→ Instructions for the task:
For this exercise, return all the data exactly as it stands.
##### Source records #####
{"compound": "hexagonal MgNiO6Pr2", "space_group": "P63mc", "method": "ML-PBE0", "static dielectric constant": 20}
{"compound": "triclinic Co2Mn4O16P2Sr", "space_group": "P-1", "method": "ML-r2SCAN+U and HSE06", "static dielectric constant": 12}
{"compound": "monoclinic NbO6TiV", "space_group": "Pc", "method": "ML-r2SCANh", "static dielectric constant": 63}
{"compound": "orthorhombic CaRa3S4", "space_group": "Cmmm", "method": "ML-r2SCAN and r2SCAN+rVV10", "static dielectric constant": 15}
{"compound": "CaYAl3O7", "space_group": "Cmm2", "method": "ML-r²SCAN", "static dielectric constant": 12}
{"compound": "hexagonal BiCFO3", "space_group": "P-62c", "method": "ML-r²SCAN", "static dielectric constant": 34}
{"compound": "rhombohedral LaLuO3", "space_group": "R-3", "method": "ML-r2SCAN and HSE06", "static dielectric constant": 19}
{"compound": "rhombohedral N2SrTi", "space_group": "R-3m", "method": "ML-r²SCAN", "static dielectric constant": 204}
{"compound": "monoclinic Ba2NiO3", "space_group": "C2/c", "method": "ML-r2SCAN0", "static dielectric constant": 16}
{"compound": "triclinic Ca2HfMg2N4", "space_group": "P-1", "method": "ML-r2SCANh", "static dielectric constant": 15}
{"compound": "monoclinic Cs2O4Pt3", "space_group": "Cm", "method": "ML-r2SCAN and r2SCAN+rVV10", "static dielectric constant": 9}
{"compound": "In2AlO4", "space_group": "C2/m", "method": "ML-HSE06", "static dielectric constant": 13}
{"compound": "monoclinic Ag2Br3HgI", "space_group": "P21/c", "method": "ML-r2SCAN and r2SCAN+rVV10", "static dielectric constant": 10}
{"compound": "orthorhombic B2BiCaGaO7", "space_group": "Cmm2", "method": "ML-r²SCAN", "static dielectric constant": 21}
{"compound": "monoclinic iron(III) titanate (Fe2TiO5)", "space_group": "P21", "method": "ML-r²SCAN", "static dielectric constant": 27}
{"compound": "tetragonal Ag2AuGe2P6Si3", "space_group": "I-42m", "method": "ML-HSE06", "static dielectric constant": 15}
#####
→ Task output:
{"compound": "hexagonal MgNiO6Pr2", "space_group": "P63mc", "method": "ML-PBE0", "static dielectric constant": 20}
{"compound": "triclinic Co2Mn4O16P2Sr", "space_group": "P-1", "method": "ML-r2SCAN+U and HSE06", "static dielectric constant": 12}
{"compound": "monoclinic NbO6TiV", "space_group": "Pc", "method": "ML-r2SCANh", "static dielectric constant": 63}
{"compound": "orthorhombic CaRa3S4", "space_group": "Cmmm", "method": "ML-r2SCAN and r2SCAN+rVV10", "static dielectric constant": 15}
{"compound": "CaYAl3O7", "space_group": "Cmm2", "method": "ML-r²SCAN", "static dielectric constant": 12}
{"compound": "hexagonal BiCFO3", "space_group": "P-62c", "method": "ML-r²SCAN", "static dielectric constant": 34}
{"compound": "rhombohedral LaLuO3", "space_group": "R-3", "method": "ML-r2SCAN and HSE06", "static dielectric constant": 19}
{"compound": "rhombohedral N2SrTi", "space_group": "R-3m", "method": "ML-r²SCAN", "static dielectric constant": 204}
{"compound": "monoclinic Ba2NiO3", "space_group": "C2/c", "method": "ML-r2SCAN0", "static dielectric constant": 16}
{"compound": "triclinic Ca2HfMg2N4", "space_group": "P-1", "method": "ML-r2SCANh", "static dielectric constant": 15}
{"compound": "monoclinic Cs2O4Pt3", "space_group": "Cm", "method": "ML-r2SCAN and r2SCAN+rVV10", "static dielectric constant": 9}
{"compound": "In2AlO4", "space_group": "C2/m", "method": "ML-HSE06", "static dielectric constant": 13}
{"compound": "monoclinic Ag2Br3HgI", "space_group": "P21/c", "method": "ML-r2SCAN and r2SCAN+rVV10", "static dielectric constant": 10}
{"compound": "orthorhombic B2BiCaGaO7", "space_group": "Cmm2", "method": "ML-r²SCAN", "static dielectric constant": 21}
{"compound": "monoclinic iron(III) titanate (Fe2TiO5)", "space_group": "P21", "method": "ML-r²SCAN", "static dielectric constant": 27}
{"compound": "tetragonal Ag2AuGe2P6Si3", "space_group": "I-42m", "method": "ML-HSE06", "static dielectric constant": 15}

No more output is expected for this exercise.